Try it →
Output all of the listing below, leaving every line unchanged.

Material provided →
First-principles data

crystal & symmetry & case & theory & remark & result \\
\hline
pristine Mo(110) & - & ordered monolayer of the sulfonic acid C8H18O3S (R-SO3H → RSO3* + ½ H2, R = octyl), grafting density 4.77 molecules/nm², 1 per simulation cell & BEEF-vdW on rev-vdW-DF2 geometries & not checked against measurements & per-molecule reaction energy ΔEr (from the uncoated surface and gaseous reactant, ΔEr < 0 favorable) -2.57 eV; work function of the bare surface 4.79 eV \\
IrAl & Pm-3m & free-standing 1.91 nm thick (110) film, 9 atomic layers, 300 K, current along [1-10] & RPBE on rescaled r2SCAN geometries & not checked against measurements & ballistic-limit G/W (chemical potential shift Δμ = -0.2 eV) 7.35 G₀/nm; ballistic-limit G/W (chemical potential shift Δμ = -0.1 eV) 7.02 G₀/nm; ballistic-limit G/W (chemical potential shift Δμ = +0.1 eV) 7.07 G₀/nm; ballistic-limit G/W (chemical potential shift Δμ = +0.2 eV) 7.71 G₀/nm \\
the gas-phase dissociative electron attachment e⁻ + Zr(MeCp)2Me(OMe) → Zr(MeCp)Me(OMe)⁻ + MeCp & - & - & PBE0-D3(BJ)//ωB97X-D3(BJ) & not checked against measurements & 0 K thermochemical threshold energy 3.66 eV \\
Y2Ru3Ge5 & Ibam & lattice parameters ordered b > a > c & r²SCAN & - & a-axis lattice constant 9.821 angstrom; lattice parameter b 12.410 angstrom; lattice parameter c 5.753 angstrom \\
amorphous indium gallium zinc oxide with an atomic ratio of In:Ga:Zn = 5:1:6 & - & Zn atom (with a share of the trapped electrons; neighbours O at 1.94, 1.96 and 2.03 Å; nearest metal In at 2.64 Å; 2.23 Å from the defect) at an O vacancy (charge 0; the missing O was bonded to 2 In and 2 Zn; nearest metals In at 1.4 Å, Zn at 2.2 Å, Zn at 2.6 Å, Zn at 2.6 Å and In at 2.7 Å) & r²SCAN & not checked against measurements; a learned potential made the glass; with the core hole its sign may differ & initial-state Zn 1s core-level binding energy shift relative to the Zn average in the defect-free film 0.80 eV; initial-state Zn 1s core-level binding energy shift relative to the same atom in the defect-free structure 0.65 eV \\
F adsorbed on a freestanding phosphorene monolayer & - & - & HSE & such sites, shapes and spins missed their lab check & N_↑ − N_↓ (q = +1) 0.0 μ_B; nearest-neighbour F–P distance in charge state +1 1.57 angstrom; F atom height h relative to the outer atomic plane of the sheet at charge +1 1.15 angstrom; atomic charge of F by Bader partitioning, total charge +1 -0.83 e; N_↑ − N_↓ (q = 0) 1 μ_B; nearest-neighbour F–P distance in charge state 0 1.64 angstrom \\
CHCHCHCHCH(ads) → CHCHCHCCH(ads) + H(ads) on NiSi(010) (Ni/Si termination, b < a < c) & - & - & optB88-vdW//rev-vdW-DF2 & the same calculation in rev-vdW-DF2 missed its lab check; the surface itself rearranges & activation energy (Ea) relative to the adsorbed reactant state 1.28 eV \\
Mn on the Ti sublattice at the (011) twin in C54 TiSi2 & - & 0.88 nm⁻² solute, setting a < b < c & LDA + Landauer transport & the same calculation in r2SCAN missed its lab check on pure metals' clean boundaries; the solute hardly binds there; the solute's site lies off the boundary plane; what a magnetic solute adds depends strongly on the functional; the functionals differ on the solute's moment; may not be converged; its magnetic state is unsure & spin-up RA product 2.16 fΩ m²; spin-down RA product 2.16 fΩ m² \\
hcp Ru(11-20) roughened by 0.5 monolayer of its own atoms on random lattice sites & - & mean of 2 samples, 80 Å² surface cell & LAK + Boltzmann transport & the same calculation in r2SCAN missed its lab check & fraction of drift momentum lost in surface scattering, 1 - p (0 if specular) 0.811; surface-scattering contribution to the resistivity–thickness product per surface, thick-film limit, averaged over current directions 6.23 μΩ cm nm; (ρ − ρ_bulk)·d per surface of a thick film, current parallel to [0001] 3.30 μΩ cm nm; (ρ − ρ_bulk)·d per surface of a thick film, current parallel to [1-100] 9.15 μΩ cm nm \\
am-Ga2O3 & - & Ga atom (with a share of the trapped electrons; neighbours O at 1.91, 1.93 and 2.10 Å; nearest metal Ga at 2.48 Å; 3.69 Å from the defect) at interstitial H (charge -1; as a hydroxyl; nearest metals Ga at 2.4 Å, Ga at 2.7 Å, Ga at 3.6 Å, Ga at 3.7 Å and Ga at 3.7 Å) & LAK ΔSCF on r2SCAN geometries & not checked against measurements; a learned potential made the glass; metals trap two of the electrons, and in HSE06 such forms are almost never as stable as charge +1; without the cell's charged background, about 0.2 eV higher per unit of positive charge & EB(Ga 2p) − ⟨EB(Ga 2p, defect-free film)⟩ -0.62 eV \\
amorphous indium gallium zinc oxide with an atomic ratio of In:Ga:Zn = 3:1:2 & - & Zn atom (neighbours O at 1.85, 1.87 and 1.99 Å; nearest metal Zn at 3.10 Å; 1.89 Å from the defect) at an O vacancy (charge +2; the missing O was bonded to 3 In and 1 Zn; nearest metals Zn at 1.9 Å, In at 2.3 Å, In at 2.4 Å, In at 2.6 Å and In at 3.4 Å) & r2SCAN ΔSCF & not checked against measurements; a learned potential made the glass; includes a lasting rearrangement of the glass; without the cell's charged background, about 0.2 eV higher per unit of positive charge & EB(Zn 2p) − ⟨EB(Zn 2p, defect-free film)⟩ 0.64 eV \\
t-phase (P42/nmc) HfO2(100) capacitor with shorted top and bottom W(110) electrodes & - & 8 cation planes thick, clamped to the polar phase's lattice, pseudocubic indices, fourfold axis in the plane along the polar phase's long axis, bcc W strained to fit the film, abrupt single-domain model, at the narrower of its two interfaces & r2SCAN+rVV10 & not checked against measurements & distance between the film's outermost cation plane and the first electrode plane 2.66 angstrom; rumpling of the electrode's first atomic plane 0.26 angstrom; σ_Bader (electrode half next to the interface) 1.97 e/nm²; average atoms-in-molecules (AIM) charge q(O) of the film's outermost oxygen -1.27 e; maximum O–cation rumpling at the film's termination (positive for O outward) 1.17 angstrom \\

Solution to this task →
First-principles data

crystal & symmetry & case & theory & remark & result \\
\hline
pristine Mo(110) & - & ordered monolayer of the sulfonic acid C8H18O3S (R-SO3H → RSO3* + ½ H2, R = octyl), grafting density 4.77 molecules/nm², 1 per simulation cell & BEEF-vdW on rev-vdW-DF2 geometries & not checked against measurements & per-molecule reaction energy ΔEr (from the uncoated surface and gaseous reactant, ΔEr < 0 favorable) -2.57 eV; work function of the bare surface 4.79 eV \\
IrAl & Pm-3m & free-standing 1.91 nm thick (110) film, 9 atomic layers, 300 K, current along [1-10] & RPBE on rescaled r2SCAN geometries & not checked against measurements & ballistic-limit G/W (chemical potential shift Δμ = -0.2 eV) 7.35 G₀/nm; ballistic-limit G/W (chemical potential shift Δμ = -0.1 eV) 7.02 G₀/nm; ballistic-limit G/W (chemical potential shift Δμ = +0.1 eV) 7.07 G₀/nm; ballistic-limit G/W (chemical potential shift Δμ = +0.2 eV) 7.71 G₀/nm \\
the gas-phase dissociative electron attachment e⁻ + Zr(MeCp)2Me(OMe) → Zr(MeCp)Me(OMe)⁻ + MeCp & - & - & PBE0-D3(BJ)//ωB97X-D3(BJ) & not checked against measurements & 0 K thermochemical threshold energy 3.66 eV \\
Y2Ru3Ge5 & Ibam & lattice parameters ordered b > a > c & r²SCAN & - & a-axis lattice constant 9.821 angstrom; lattice parameter b 12.410 angstrom; lattice parameter c 5.753 angstrom \\
amorphous indium gallium zinc oxide with an atomic ratio of In:Ga:Zn = 5:1:6 & - & Zn atom (with a share of the trapped electrons; neighbours O at 1.94, 1.96 and 2.03 Å; nearest metal In at 2.64 Å; 2.23 Å from the defect) at an O vacancy (charge 0; the missing O was bonded to 2 In and 2 Zn; nearest metals In at 1.4 Å, Zn at 2.2 Å, Zn at 2.6 Å, Zn at 2.6 Å and In at 2.7 Å) & r²SCAN & not checked against measurements; a learned potential made the glass; with the core hole its sign may differ & initial-state Zn 1s core-level binding energy shift relative to the Zn average in the defect-free film 0.80 eV; initial-state Zn 1s core-level binding energy shift relative to the same atom in the defect-free structure 0.65 eV \\
F adsorbed on a freestanding phosphorene monolayer & - & - & HSE & such sites, shapes and spins missed their lab check & N_↑ − N_↓ (q = +1) 0.0 μ_B; nearest-neighbour F–P distance in charge state +1 1.57 angstrom; F atom height h relative to the outer atomic plane of the sheet at charge +1 1.15 angstrom; atomic charge of F by Bader partitioning, total charge +1 -0.83 e; N_↑ − N_↓ (q = 0) 1 μ_B; nearest-neighbour F–P distance in charge state 0 1.64 angstrom \\
CHCHCHCHCH(ads) → CHCHCHCCH(ads) + H(ads) on NiSi(010) (Ni/Si termination, b < a < c) & - & - & optB88-vdW//rev-vdW-DF2 & the same calculation in rev-vdW-DF2 missed its lab check; the surface itself rearranges & activation energy (Ea) relative to the adsorbed reactant state 1.28 eV \\
Mn on the Ti sublattice at the (011) twin in C54 TiSi2 & - & 0.88 nm⁻² solute, setting a < b < c & LDA + Landauer transport & the same calculation in r2SCAN missed its lab check on pure metals' clean boundaries; the solute hardly binds there; the solute's site lies off the boundary plane; what a magnetic solute adds depends strongly on the functional; the functionals differ on the solute's moment; may not be converged; its magnetic state is unsure & spin-up RA product 2.16 fΩ m²; spin-down RA product 2.16 fΩ m² \\
hcp Ru(11-20) roughened by 0.5 monolayer of its own atoms on random lattice sites & - & mean of 2 samples, 80 Å² surface cell & LAK + Boltzmann transport & the same calculation in r2SCAN missed its lab check & fraction of drift momentum lost in surface scattering, 1 - p (0 if specular) 0.811; surface-scattering contribution to the resistivity–thickness product per surface, thick-film limit, averaged over current directions 6.23 μΩ cm nm; (ρ − ρ_bulk)·d per surface of a thick film, current parallel to [0001] 3.30 μΩ cm nm; (ρ − ρ_bulk)·d per surface of a thick film, current parallel to [1-100] 9.15 μΩ cm nm \\
am-Ga2O3 & - & Ga atom (with a share of the trapped electrons; neighbours O at 1.91, 1.93 and 2.10 Å; nearest metal Ga at 2.48 Å; 3.69 Å from the defect) at interstitial H (charge -1; as a hydroxyl; nearest metals Ga at 2.4 Å, Ga at 2.7 Å, Ga at 3.6 Å, Ga at 3.7 Å and Ga at 3.7 Å) & LAK ΔSCF on r2SCAN geometries & not checked against measurements; a learned potential made the glass; metals trap two of the electrons, and in HSE06 such forms are almost never as stable as charge +1; without the cell's charged background, about 0.2 eV higher per unit of positive charge & EB(Ga 2p) − ⟨EB(Ga 2p, defect-free film)⟩ -0.62 eV \\
amorphous indium gallium zinc oxide with an atomic ratio of In:Ga:Zn = 3:1:2 & - & Zn atom (neighbours O at 1.85, 1.87 and 1.99 Å; nearest metal Zn at 3.10 Å; 1.89 Å from the defect) at an O vacancy (charge +2; the missing O was bonded to 3 In and 1 Zn; nearest metals Zn at 1.9 Å, In at 2.3 Å, In at 2.4 Å, In at 2.6 Å and In at 3.4 Å) & r2SCAN ΔSCF & not checked against measurements; a learned potential made the glass; includes a lasting rearrangement of the glass; without the cell's charged background, about 0.2 eV higher per unit of positive charge & EB(Zn 2p) − ⟨EB(Zn 2p, defect-free film)⟩ 0.64 eV \\
t-phase (P42/nmc) HfO2(100) capacitor with shorted top and bottom W(110) electrodes & - & 8 cation planes thick, clamped to the polar phase's lattice, pseudocubic indices, fourfold axis in the plane along the polar phase's long axis, bcc W strained to fit the film, abrupt single-domain model, at the narrower of its two interfaces & r2SCAN+rVV10 & not checked against measurements & distance between the film's outermost cation plane and the first electrode plane 2.66 angstrom; rumpling of the electrode's first atomic plane 0.26 angstrom; σ_Bader (electrode half next to the interface) 1.97 e/nm²; average atoms-in-molecules (AIM) charge q(O) of the film's outermost oxygen -1.27 e; maximum O–cation rumpling at the film's termination (positive for O outward) 1.17 angstrom \\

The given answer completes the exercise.